Look through the records below for the line holding "O 10.682 9.835 9.123". Write it out exactly, with each following line through the line holding "Hf 3.925 10.02 0.279".

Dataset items
+++

Relaxed structures: amorphous Hf40La36Zr24 oxynitride with 25% N

A learned potential made each cell by melting and quenching, and DFT then relaxed it at 0 K.

A cell of the glass, with its volume free (Hf15La13N15O45Zr9), relaxed in r2SCAN+rVV10:
97
Lattice="11.23 0 0 0 11.23 0 0 0 11.23" pbc="T T T"
Zr 3.073 5.542 0.027
La 7.015 5.353 0.136
O 4.776 6.674 0.099
N 4.5 1.141 0.337
Hf 9.518 1.901 0.407
O 5.152 9.467 0.403
Hf 7.109 10.068 0.559
O 2.934 3.695 0.703
O 9.239 9.821 0.665
O 10.874 3.417 0.849
N 9.32 5.943 0.793
Hf 0.215 10.535 0.832
Hf 6.315 1.884 0.991
Zr 3.609 10.719 0.967
O 7.347 8.224 1.438
N 0.216 8.533 1.445
Hf 9.456 7.848 1.466
N 8.101 3.162 1.725
O 10.441 0.775 1.91
O 2.781 6.213 2.09
O 7.081 0.212 2.168
La 1.411 2.359 2.154
La 5.076 7.767 2.179
O 1.757 11.205 2.215
Zr 9.868 4.515 2.386
O 6.012 5.292 2.398
O 2.942 8.83 2.372
Hf 1.368 7.532 2.765
O 5.595 2.385 2.896
N 4.417 10.825 2.966
La 9.056 10.597 3.346
Zr 7.03 3.862 3.432
N 11.188 6.057 3.375
O 9.316 8.196 3.456
N 10.9 3.229 3.711
La 4.034 4.802 3.739
Zr 5.89 0.516 3.94
Hf 2.745 10.29 3.88
N 2.466 3.178 4.114
N 8.617 4.915 4.147
O 4.918 7.537 4.522
O 1.575 8.644 4.608
Zr 0.844 4.605 4.686
N 7.103 10.171 4.735
Zr 9.584 6.641 4.838
O 1.642 0.241 5.181
O 5.85 4.275 5.229
O 2.545 5.92 5.245
N 7.317 1.738 5.281
N 9.86 11.21 5.486
O 4.529 1.098 5.588
La 9.572 2.929 5.627
Hf 6.283 8.559 5.744
Hf 2.569 2.06 5.826
O 3.742 9.709 5.787
Hf 3.276 7.697 5.948
O 10.636 5.184 5.979
Zr 0.208 9.995 5.954
N 7.924 7.389 6.208
O 10.668 8.043 6.285
Hf 5.771 2.605 6.416
Hf 7.996 11.139 6.432
O 0.882 3 6.476
O 3.816 3.413 6.847
O 5.018 7.383 7.084
O 6.159 9.998 7.233
La 6.791 5.629 7.294
Zr 4.292 10.952 7.429
O 7.294 3.399 7.574
O 2.246 7.394 7.594
O 8.799 9.741 7.684
O 2.758 1.095 7.834
Hf 9.391 7.804 7.785
O 0.613 10.37 7.787
La 2.2 4.999 7.856
O 8.756 0.949 8.178
O 5.645 1.385 8.187
La 0.41 1.471 8.502
O 9.436 5.952 8.456
O 3.682 9.702 8.789
Hf 7.456 2.162 9.219
O 1.269 3.401 9.326
O 6.834 6.451 9.361
La 5.406 8.221 9.436
La 1.441 8.708 9.353
O 3.835 4.844 9.461
O 10.25 8.679 9.502
Hf 9.13 10.474 9.581
La 3.799 2.528 9.781
O 7.351 9.484 9.917
O 9.1 3.123 9.964
La 10.631 5.03 10.175
O 1.523 6.326 10.212
N 10.642 0.474 10.448
O 6.192 3.17 10.572
N 7.732 0.817 10.883
O 1.942 10.376 10.971

A cell of the glass, with its volume free (Hf16La14N16O47Zr9), relaxed in r2SCAN+rVV10:
102
Lattice="11.4534 0 0 0 11.4534 0 0 0 11.4534" pbc="T T T"
La 6.554 1.556 0.236
O 7.352 7.11 0.299
N 4.749 11.331 0.284
La 2.664 3.706 0.475
La 9.492 3.756 0.47
N 10.739 11.075 0.5
O 7.434 10.717 0.58
N 0.147 2.654 0.825
O 11.224 5.808 0.843
La 5.968 5.315 1.123
O 3.221 6.113 1.2
Hf 3.13 10.741 1.346
O 4.787 3.172 1.4
O 5.315 8.991 1.487
Zr 1.291 6.971 1.608
La 9.287 7.296 1.662
O 11.381 8.569 1.752
O 8.759 1.622 1.857
N 2.221 1.02 2.062
O 8.264 5.146 2.084
O 2.463 8.963 2.087
Zr 9.452 11.147 2.102
O 8.411 9.329 2.446
O 6.304 1.114 2.547
Hf 6.306 10.434 2.489
Zr 0.518 1.893 2.665
La 4.244 1.929 3.213
La 4.161 7.653 3.25
O 4.411 11.003 3.365
O 6.024 5.567 3.589
N 10.805 0.385 3.679
Hf 7.825 1.833 3.723
N 1.415 6.861 3.722
O 0.937 3.526 3.782
O 9.055 3.459 3.891
O 8.686 7.115 4.045
La 0.857 9.324 3.97
N 8.035 11.211 4.031
O 3.598 3.922 4.142
Hf 8.081 5.245 4.246
N 5.98 9.059 4.155
Hf 8.016 8.955 4.578
O 6.242 2.841 4.711
Hf 2.072 5.137 4.659
O 3.078 9.177 4.893
Hf 5.091 4.751 5.234
O 10.011 9.477 5.18
Hf 9.672 0.01 5.328
Hf 4.767 10.177 5.301
N 3.771 6.231 5.531
La 10.769 3.329 5.638
O 8.448 1.72 5.811
O 9.425 5.122 5.896
O 6.92 5.349 6.069
O 5.714 0.308 6.436
O 1.324 4.536 6.379
Hf 6.479 2.186 6.643
N 7.549 9.014 6.553
O 0.839 9.761 6.56
O 10.897 0.972 6.723
La 2.506 7.932 6.954
O 4.755 9.117 7.032
O 4.958 3.565 7.092
La 6.068 7.173 7.362
La 10.207 8.487 7.432
Hf 8.679 4.916 7.795
Zr 6.708 10.307 7.833
O 10.237 3.568 7.925
O 8.64 6.953 7.882
Hf 0.737 11.304 7.876
O 8.437 0.008 7.999
O 2.606 0.34 8.072
N 7.595 3.082 8.084
O 0.322 7 8.175
La 2.643 4.076 8.286
Hf 9.309 1.857 8.436
O 3.381 6.436 8.395
O 6.892 5.657 8.984
O 11.325 9.955 9.119
O 11.178 1.11 9.29
O 5.169 10.546 9.267
Zr 5.932 3.884 9.427
N 7.36 9.072 9.477
O 5.22 1.918 9.615
Zr 3.734 0.459 9.846
O 9.563 5.346 9.87
Zr 8.242 7.197 9.972
O 1.549 5.009 10.074
Hf 11.427 6.353 10.057
La 9.109 10.633 10.236
O 8.772 1.684 10.339
O 2.403 2.111 10.265
N 4.3 4.712 10.345
Hf 3.319 6.588 10.41
O 4.758 7.892 10.45
N 10.05 8.069 10.551
N 1.516 7.6 10.945
Hf 5.808 9.49 10.94
N 2.04 10.814 11.002
Zr 0.682 1.067 11.078
O 7.051 3.83 11.138
Zr 0.443 9.331 11.141

A cell of the glass, with its volume free (Hf15La14N16O47Zr10), relaxed in r2SCAN+rVV10:
102
Lattice="11.4089 0 0 0 11.4089 0 0 0 11.4089" pbc="T T T"
N 7.12 9.857 0.206
Zr 2.973 1.687 0.419
La 2.634 9.675 0.53
O 9.775 10.866 0.525
Hf 6.425 3.3 0.695
Zr 3.111 5.118 0.7
O 11.162 5.985 0.738
La 8.863 5.78 0.892
N 0.446 8.766 0.876
Hf 5.536 11.271 0.883
O 1.682 3.352 1.005
O 4.356 3.415 1.147
O 2.487 7.028 1.137
O 4.83 9.165 1.172
O 7.028 7.202 1.508
N 6.493 1.56 1.558
N 10.408 3.41 1.626
La 8.982 1.439 1.804
N 3.673 0.353 1.914
Hf 10.754 10.027 2.039
Zr 0.716 7.087 2.065
N 7.202 4.451 2.24
Hf 7.245 9.138 2.257
O 4.296 5.814 2.667
Hf 0.639 3.365 2.879
N 11.355 0.38 2.988
N 9.085 9.289 3.016
O 6.339 10.769 2.978
O 1.494 5.203 3.06
Zr 6.241 6.066 3.083
Hf 2.048 0.254 3.412
La 4.84 2.216 3.441
O 2.247 2.256 3.418
O 2.422 9.617 3.374
O 9.744 6.19 3.46
O 0.146 8.468 3.51
O 6.339 8.091 3.872
La 4.649 9.87 4.181
Hf 3.094 5.642 4.312
N 8.856 1.645 4.368
Hf 9.766 7.929 4.385
La 8.817 4.043 4.583
O 11.341 2.93 4.719
O 3.745 0.595 4.757
O 6.868 5.47 4.923
Zr 10.605 0.89 5.046
N 3.745 3.919 5.019
Hf 1.395 9.064 5.143
O 1.181 11.171 5.3
O 6.344 2.789 5.448
N 1.898 6.92 5.447
O 4.542 6.435 5.724
N 11.136 8.392 6.039
La 7.337 0.659 6.067
La 2.201 2.252 6.088
Hf 5.426 4.411 6.135
O 8.698 7.786 6.104
O 5.901 10.131 6.235
O 9.473 10.889 6.266
La 6.528 7.825 6.392
O 3.07 9.261 6.396
O 10.161 4.976 6.746
Hf 0.328 6.384 6.818
O 11.343 1.611 7.07
Zr 3.302 7.388 7.108
Hf 9.762 9.21 7.404
O 1.158 4.069 7.508
O 6.579 5.575 7.596
O 3.045 0.932 7.917
O 8.684 2.743 7.903
N 4.281 3.954 7.927
Hf 10.671 3.279 8.008
O 6.085 1.151 8.147
N 1.845 6.592 8.241
O 10.6 7.325 8.216
La 4.393 10.374 8.214
O 4.904 8.013 8.318
O 8.086 8.743 8.547
La 8.717 6.183 8.642
Zr 2.494 4.684 8.941
Hf 4.4 2.013 9.016
O 10.682 9.835 9.123
La 0.86 0.182 9.194
Zr 5.618 4.963 9.295
O 8.457 0.082 9.404
Zr 7.722 1.846 9.389
O 2.468 9.683 9.578
O 10.269 4.773 9.69
O 11.282 2.378 9.757
O 2.835 2.855 10.022
O 5.96 3.103 10.011
La 0.387 7.501 10.185
Hf 8.85 9.757 10.445
N 4.148 5.702 10.451
O 7.137 5.735 10.452
N 4.503 0.623 10.618
O 1.528 5.143 10.651
O 9.284 7.742 10.777
La 5.845 7.875 10.915
O 8.235 2.758 11.157
Zr 11.355 3.816 11.225
O 1.51 0.418 11.4

A cell of the glass, with its volume free (Hf15La13N15O45Zr9), relaxed in r2SCAN+rVV10:
97
Lattice="11.2354 0 0 0 11.2354 0 0 0 11.2354" pbc="T T T"
O 2.516 6.027 0.063
O 5.856 1.956 0.218
N 3.192 2.944 0.265
O 9.139 5.709 0.328
Zr 10.321 7.439 0.273
O 0.964 8.201 0.34
Hf 3.925 10.02 0.279
O 11.02 1.008 0.388
O 0.408 3.649 0.397
Hf 7.67 9.613 0.416
Hf 7.327 3.175 0.781
O 2.275 10.897 0.959
N 7.091 7.653 1.069
Zr 2.123 4.344 1.382
La 0.091 10.218 1.497
Hf 4.38 1.953 1.685
Zr 2.333 7.564 1.688
O 8.953 2.682 1.806
O 4.172 8.429 1.823
O 5.022 11.133 1.826
Hf 10.896 2.443 1.915
N 6.904 4.862 1.904
N 8.217 10.402 2.222
O 10.102 7.362 2.366
Hf 8.633 5.856 2.506
O 3.946 3.816 2.605
O 2.035 6 2.747
Hf 5.963 7.692 2.848
O 6.153 2.199 2.914
O 0.14 0.708 2.984
N 1.095 3.46 3.037
O 1.531 8.942 2.954
Hf 6.721 0.031 3.192
O 3.203 1.309 3.277
Hf 5.762 4.337 3.558
La 3.478 10.264 3.656
O 9.618 4.731 3.806
O 7.704 7.017 3.873
N 5.883 9.412 3.943
O 5.108 6.227 3.997
Hf 2.67 3.013 4.326
La 9.066 8.968 4.295
La 0.419 5.785 4.55
Hf 0.529 0.631 4.914
O 4.51 3.624 5.117
O 7.222 4.209 5.057
N 7.474 0.115 5.195
O 10.118 1.83 5.17
O 2.163 7.454 5.458
O 2.022 10.444 5.549
O 4.684 0.16 5.567
Hf 9.248 3.574 5.591
O 2.101 4.567 5.626
O 10.551 7.638 5.659
N 10.562 10.401 5.712
N 1.81 1.908 5.879
La 6.002 2.208 6.114
Hf 0.895 8.818 6.093
Zr 6.133 9.821 6.095
La 3.788 6.046 6.209
Hf 9.038 0.534 6.388
O 7.939 8.693 6.429
N 10.684 4.434 6.608
La 7.216 6.385 6.564
O 5.354 7.95 6.732
N 8.276 2.434 7.16
La 3.193 0.393 7.302
Hf 1.246 3.496 7.254
O 5.753 4.701 7.525
O 1.003 8.632 8.049
N 5.419 10.403 8.012
O 9.172 10.792 8.138
La 9.622 8.551 8.251
O 2.857 2.491 8.364
O 5.739 2.152 8.525
Zr 7.283 3.77 8.629
N 1.743 5.126 8.582
N 8.312 5.535 8.605
O 3.835 6.767 8.57
O 0.111 2.397 8.73
Zr 5.058 8.475 8.87
O 6.803 7.631 9.286
La 3.967 4.272 9.446
La 10.452 4.606 9.388
Zr 1.899 7.02 9.446
Zr 5.839 0.492 9.668
O 10.968 6.86 9.655
La 9.562 1.065 9.789
O 3.848 0.293 10.113
O 3.326 8.671 10.149
O 8.448 3.078 10.257
La 1.798 1.572 10.408
O 6.264 4.561 10.441
O 7.626 0.168 10.553
Zr 7.297 6.264 10.706
O 5.756 9.696 10.659
N 9.467 9.094 10.798

A cell of the glass, with its volume free (Hf15La15N15O48Zr9), relaxed in r2SCAN+rVV10:
102
Lattice="11.447 0 0 0 11.447 0 0 0 11.447" pbc="T T T"
La 3.132 1.957 0.11
Hf 0.539 4.042 0.149
La 10.93 7.587 0.205
Zr 3.009 10.077 0.23
O 4.911 11.368 0.201
O 6.998 4.446 0.29
O 4.362 8.55 0.343
O 1.443 8.958 0.71
Hf 8.966 4.214 0.838
O 1.267 5.873 0.814
O 8.056 11.242 0.867
N 4.248 5.752 1.283
O 5.117 2.577 1.36
O 6.969 8.318 1.36
O 2.566 0.082 1.595
O 2.107 3.558 1.56
O 10.766 3.567 1.752
O 9.392 6.042 1.785
Zr 5.197 7.499 1.956
N 9.839 8.933 1.978
O 10.639 0.201 2.208
Zr 5.551 4.429 2.202
Hf 2.418 5.397 2.608
Hf 8.924 10.69 2.636
O 8.229 3.435 2.658
Zr 8.456 7.611 2.703
La 4.977 0.58 2.816
La 0.826 1.828 2.842
O 6.619 6.128 2.883
La 0.748 9.553 2.975
O 1.667 7.155 3.247
N 7.29 0.432 3.582
O 4.545 8.255 3.601
La 10.096 4.685 3.814
N 4.084 4.887 3.819
O 5.9 2.836 3.991
O 7.907 9.104 4.107
O 3.133 1.974 4.218
O 1.073 4.767 4.189
Hf 7.78 2.34 4.315
O 3.855 10.723 4.33
O 9.078 6.739 4.511
N 1.065 11.386 4.516
O 11.153 8.399 4.606
N 10.954 2.395 4.811
O 9.619 10.761 4.751
Hf 4.301 3.414 5.086
Hf 0.923 6.894 5.18
Hf 7.58 10.788 5.33
La 6.896 5.881 5.375
Hf 4.126 8.984 5.395
N 8.44 3.987 5.467
Hf 2.712 0.486 5.559
Zr 11.078 0.492 5.771
N 2.435 7.881 5.94
Zr 9.557 8.464 5.895
Zr 0.894 3.423 6.077
O 5.852 10.002 6.068
N 7.967 1.294 6.382
O 5.257 7.504 6.434
O 5.414 4.344 6.632
O 2.976 3.618 6.664
O 1.092 5.446 6.7
O 7.928 7.31 6.826
N 1.361 1.383 6.934
O 10.926 7.427 6.938
O 3.057 10.312 6.903
N 4.682 1.249 7.023
O 10.909 10.188 7.095
Hf 8.863 3.142 7.21
La 3.471 6.064 7.174
N 8.235 9.833 7.158
N 10.895 3.339 7.607
Hf 6.598 8.628 7.569
Hf 6.641 0.779 7.919
Hf 4.505 3.059 8.143
La 1.283 8.854 8.107
O 8.456 4.704 8.377
Zr 3.755 11.392 8.413
La 10.862 5.588 8.525
Hf 9.546 10.616 8.551
O 5.544 10.503 8.734
O 3.238 7.678 8.782
O 10.661 0.835 8.938
Zr 0.783 2.182 8.919
N 6.345 2.508 8.954
O 3.119 1.904 9.216
O 4.367 4.858 9.251
O 6.664 7.823 9.427
O 7.898 0.115 9.492
La 6.68 5.372 9.575
O 1.255 4.238 9.666
O 0.686 7.23 9.695
O 2.447 10.624 9.839
O 10.081 9.546 10.078
La 2.931 6.483 10.643
O 10.27 5.075 10.912
La 6.634 9.71 10.952
N 0.76 1.976 11.073
La 6.879 1.778 11.248
La 10.306 0.51 11.317
O 9.003 2.459 11.291

A cell of the glass, with its volume free (Hf16La14N16O47Zr9), relaxed in r2SCAN+rVV10:
102
Lattice="11.4358 0 0 0 11.4358 0 0 0 11.4358" pbc="T T T"
N 9.625 1.863 0.045
N 1.904 7.486 0.081
O 6.196 7.041 0.175
N 9.121 4.928 0.44
N 1.535 1.433 0.538
Zr 4.069 7.186 0.454
O 8.717 7.59 0.515
Hf 5.707 2.404 0.586
Hf 9.639 9.44 0.937
O 5.201 0.344 1.285
La 2.039 4.078 1.457
O 1.858 9.917 1.58
O 4.111 2.951 1.802
O 5.043 8.621 1.812
O 7.731 9.795 1.767
O 10.496 11.1 1.835
Zr 9.924 6.201 1.948
Zr 1.363 7.588 2.087
Zr 6.971 7.764 2.098
La 3.064 0.598 2.238
O 6.85 2.422 2.21
N 10.846 8.349 2.172
O 3.216 6.541 2.267
La 9.106 2.584 2.441
O 0.506 5.772 2.42
O 6.014 6.144 2.949
O 8.604 7.119 3.226
Hf 0.342 10.193 3.205
O 9.547 4.689 3.273
O 1.087 3.053 3.512
La 6.226 10.963 3.495
O 1.663 8.594 3.899
La 5.066 3.347 3.988
O 6.667 8.677 4.033
N 1.578 0.157 4.062
O 10.024 1.221 4.12
La 4.359 7.835 4.072
O 4.429 1.293 4.268
O 4.22 10.162 4.281
La 7.542 5.385 4.466
Hf 0.405 1.688 4.849
O 7.332 3.095 4.853
La 0.936 5.055 4.91
O 10.976 9.679 4.949
La 8.901 8.717 5.153
O 3.229 4.223 5.299
O 7.527 10.956 5.493
Zr 3.198 0.059 5.573
O 11.147 6.941 5.796
O 2.575 7.064 5.799
O 10.751 3.268 5.896
Hf 1.005 8.499 5.908
O 5.606 6.389 6.004
La 8.677 1.701 6.098
O 8.319 6.545 6.246
N 1.92 1.603 6.572
O 10.884 0.831 6.832
N 2.346 9.997 6.785
O 4.721 0.05 7.108
Hf 2.996 3.379 7.1
Zr 3.964 6.75 7.227
O 0.936 4.547 7.266
O 5.252 8.602 7.328
Hf 6.68 10.407 7.257
La 10.013 5.426 7.454
N 8.005 8.929 7.537
Hf 6.915 7.169 7.556
O 11.302 9.288 7.594
Hf 0.125 2.597 7.854
N 4.88 3.018 7.859
Zr 0.815 11.044 7.881
N 7.472 0.799 8.054
O 3.325 5.152 8.171
Hf 3.756 9.691 8.45
O 2.87 7.848 8.562
Zr 5.515 1.302 8.709
N 9.773 3.307 8.741
O 5.601 6.146 8.817
O 1.952 3.103 8.948
O 8.215 6.468 9.028
O 10.955 6.614 9.095
La 9.781 8.58 9.205
O 5.563 10.54 9.151
N 0.192 1.099 9.436
Hf 4.839 4.402 9.541
N 2.436 10.92 9.485
La 1.569 5.851 9.602
Hf 8.513 0.961 9.873
Zr 2.281 1.486 10.096
O 4.286 2.166 10.38
O 8.607 10.538 10.547
O 6.713 1.164 10.626
Hf 10.206 3.661 10.71
O 4.001 8.982 10.722
N 6.395 4.056 10.826
Hf 7.545 5.77 10.813
N 11.236 9.843 10.879
O 3.64 5.289 11.001
Hf 1.85 9.459 11.057
O 0.593 4.285 11.157
La 6.063 10.149 11.349
Hf 11.222 0.51 11.432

+++

Response to the exercise |
O 10.682 9.835 9.123
La 0.86 0.182 9.194
Zr 5.618 4.963 9.295
O 8.457 0.082 9.404
Zr 7.722 1.846 9.389
O 2.468 9.683 9.578
O 10.269 4.773 9.69
O 11.282 2.378 9.757
O 2.835 2.855 10.022
O 5.96 3.103 10.011
La 0.387 7.501 10.185
Hf 8.85 9.757 10.445
N 4.148 5.702 10.451
O 7.137 5.735 10.452
N 4.503 0.623 10.618
O 1.528 5.143 10.651
O 9.284 7.742 10.777
La 5.845 7.875 10.915
O 8.235 2.758 11.157
Zr 11.355 3.816 11.225
O 1.51 0.418 11.4

A cell of the glass, with its volume free (Hf15La13N15O45Zr9), relaxed in r2SCAN+rVV10:
97
Lattice="11.2354 0 0 0 11.2354 0 0 0 11.2354" pbc="T T T"
O 2.516 6.027 0.063
O 5.856 1.956 0.218
N 3.192 2.944 0.265
O 9.139 5.709 0.328
Zr 10.321 7.439 0.273
O 0.964 8.201 0.34
Hf 3.925 10.02 0.279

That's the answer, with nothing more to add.